DIRECTIONS: Comb the records below for the string "density" and copy each line where it turns up.

(Stored items)
-=-=-

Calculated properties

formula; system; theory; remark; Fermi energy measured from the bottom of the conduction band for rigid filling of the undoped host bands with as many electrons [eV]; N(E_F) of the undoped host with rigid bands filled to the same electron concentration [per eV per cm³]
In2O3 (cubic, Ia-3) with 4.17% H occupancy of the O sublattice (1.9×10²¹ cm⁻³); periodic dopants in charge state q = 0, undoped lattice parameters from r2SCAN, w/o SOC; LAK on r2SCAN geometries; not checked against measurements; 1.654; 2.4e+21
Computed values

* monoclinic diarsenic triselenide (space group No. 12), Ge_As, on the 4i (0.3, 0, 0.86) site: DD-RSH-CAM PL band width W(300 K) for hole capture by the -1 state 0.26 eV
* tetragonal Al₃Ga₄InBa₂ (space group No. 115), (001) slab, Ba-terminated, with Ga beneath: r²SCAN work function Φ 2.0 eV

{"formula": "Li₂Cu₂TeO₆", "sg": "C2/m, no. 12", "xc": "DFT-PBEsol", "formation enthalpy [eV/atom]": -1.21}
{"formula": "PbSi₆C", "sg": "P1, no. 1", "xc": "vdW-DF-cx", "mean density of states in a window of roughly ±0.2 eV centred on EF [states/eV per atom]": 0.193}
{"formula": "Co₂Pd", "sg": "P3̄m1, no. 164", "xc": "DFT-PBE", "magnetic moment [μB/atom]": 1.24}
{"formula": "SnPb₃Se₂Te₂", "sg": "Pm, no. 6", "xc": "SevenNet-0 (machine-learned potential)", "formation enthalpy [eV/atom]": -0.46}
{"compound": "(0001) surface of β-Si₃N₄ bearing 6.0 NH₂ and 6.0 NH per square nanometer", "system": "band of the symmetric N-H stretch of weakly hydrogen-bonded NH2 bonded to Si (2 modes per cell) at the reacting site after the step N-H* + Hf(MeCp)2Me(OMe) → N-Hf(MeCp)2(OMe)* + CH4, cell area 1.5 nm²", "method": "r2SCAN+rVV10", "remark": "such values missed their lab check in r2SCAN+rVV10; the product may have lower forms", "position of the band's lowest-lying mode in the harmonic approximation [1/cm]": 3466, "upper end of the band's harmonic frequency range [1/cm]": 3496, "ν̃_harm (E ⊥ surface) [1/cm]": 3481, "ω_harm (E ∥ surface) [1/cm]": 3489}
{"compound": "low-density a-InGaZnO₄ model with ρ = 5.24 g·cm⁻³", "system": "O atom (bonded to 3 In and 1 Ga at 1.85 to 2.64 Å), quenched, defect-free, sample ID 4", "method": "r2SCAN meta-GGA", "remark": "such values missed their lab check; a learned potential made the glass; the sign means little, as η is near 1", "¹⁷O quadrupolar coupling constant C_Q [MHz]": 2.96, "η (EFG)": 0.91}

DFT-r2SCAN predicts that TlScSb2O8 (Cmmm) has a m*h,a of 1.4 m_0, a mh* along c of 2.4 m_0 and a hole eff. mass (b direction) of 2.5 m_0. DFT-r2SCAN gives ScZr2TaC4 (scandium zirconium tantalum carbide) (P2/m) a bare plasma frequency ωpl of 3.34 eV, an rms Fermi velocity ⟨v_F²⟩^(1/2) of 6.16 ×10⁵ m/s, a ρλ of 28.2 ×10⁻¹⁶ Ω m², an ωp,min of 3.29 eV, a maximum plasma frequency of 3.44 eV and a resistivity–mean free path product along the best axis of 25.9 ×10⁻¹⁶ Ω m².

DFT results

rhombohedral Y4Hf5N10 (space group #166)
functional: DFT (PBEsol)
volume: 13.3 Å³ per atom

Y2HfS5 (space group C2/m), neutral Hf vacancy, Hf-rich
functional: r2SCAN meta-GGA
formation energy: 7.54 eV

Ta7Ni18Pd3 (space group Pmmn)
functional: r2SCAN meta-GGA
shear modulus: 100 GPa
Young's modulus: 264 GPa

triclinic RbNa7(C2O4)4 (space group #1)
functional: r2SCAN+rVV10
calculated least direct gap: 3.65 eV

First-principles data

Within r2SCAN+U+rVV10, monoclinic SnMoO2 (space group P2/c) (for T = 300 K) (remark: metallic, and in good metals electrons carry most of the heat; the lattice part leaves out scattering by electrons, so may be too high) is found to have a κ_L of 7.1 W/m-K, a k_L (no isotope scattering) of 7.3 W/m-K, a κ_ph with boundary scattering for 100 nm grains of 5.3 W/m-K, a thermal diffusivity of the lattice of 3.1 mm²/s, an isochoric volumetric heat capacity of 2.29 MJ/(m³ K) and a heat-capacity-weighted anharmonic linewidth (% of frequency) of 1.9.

-=-=-

TASK RESULT:
{"formula": "PbSi₆C", "sg": "P1, no. 1", "xc": "vdW-DF-cx", "mean density of states in a window of roughly ±0.2 eV centred on EF [states/eV per atom]": 0.193}
{"compound": "low-density a-InGaZnO₄ model with ρ = 5.24 g·cm⁻³", "system": "O atom (bonded to 3 In and 1 Ga at 1.85 to 2.64 Å), quenched, defect-free, sample ID 4", "method": "r2SCAN meta-GGA", "remark": "such values missed their lab check; a learned potential made the glass; the sign means little, as η is near 1", "¹⁷O quadrupolar coupling constant C_Q [MHz]": 2.96, "η (EFG)": 0.91}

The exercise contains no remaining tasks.